## What you will do
Repeat all entries exactly.

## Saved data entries
--------------------------------
| compound | space group | system | functional | work function φ [eV] |
|---|---|---|---|---|
| (11-1)-oriented Ag2MnRhO4 surface | P2/m | - | ML-r²SCAN | 4.88 |
| (021)-oriented HfCrB4 surface | Cmmm | - | ML-GGA-PBEsol | 4.49 |
| (001)-oriented Ca3MgIn3 surface | C2/m | - | ML-r²SCAN | 3.29 |
| BaCaGa2Au2 | P63/mmc | (10-10) surface | ML-r²SCAN | 3.08 |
--------------------------------
## Solution to this problem
| compound | space group | system | functional | work function φ [eV] |
|---|---|---|---|---|
| (11-1)-oriented Ag2MnRhO4 surface | P2/m | - | ML-r²SCAN | 4.88 |
| (021)-oriented HfCrB4 surface | Cmmm | - | ML-GGA-PBEsol | 4.49 |
| (001)-oriented Ca3MgIn3 surface | C2/m | - | ML-r²SCAN | 3.29 |
| BaCaGa2Au2 | P63/mmc | (10-10) surface | ML-r²SCAN | 3.08 |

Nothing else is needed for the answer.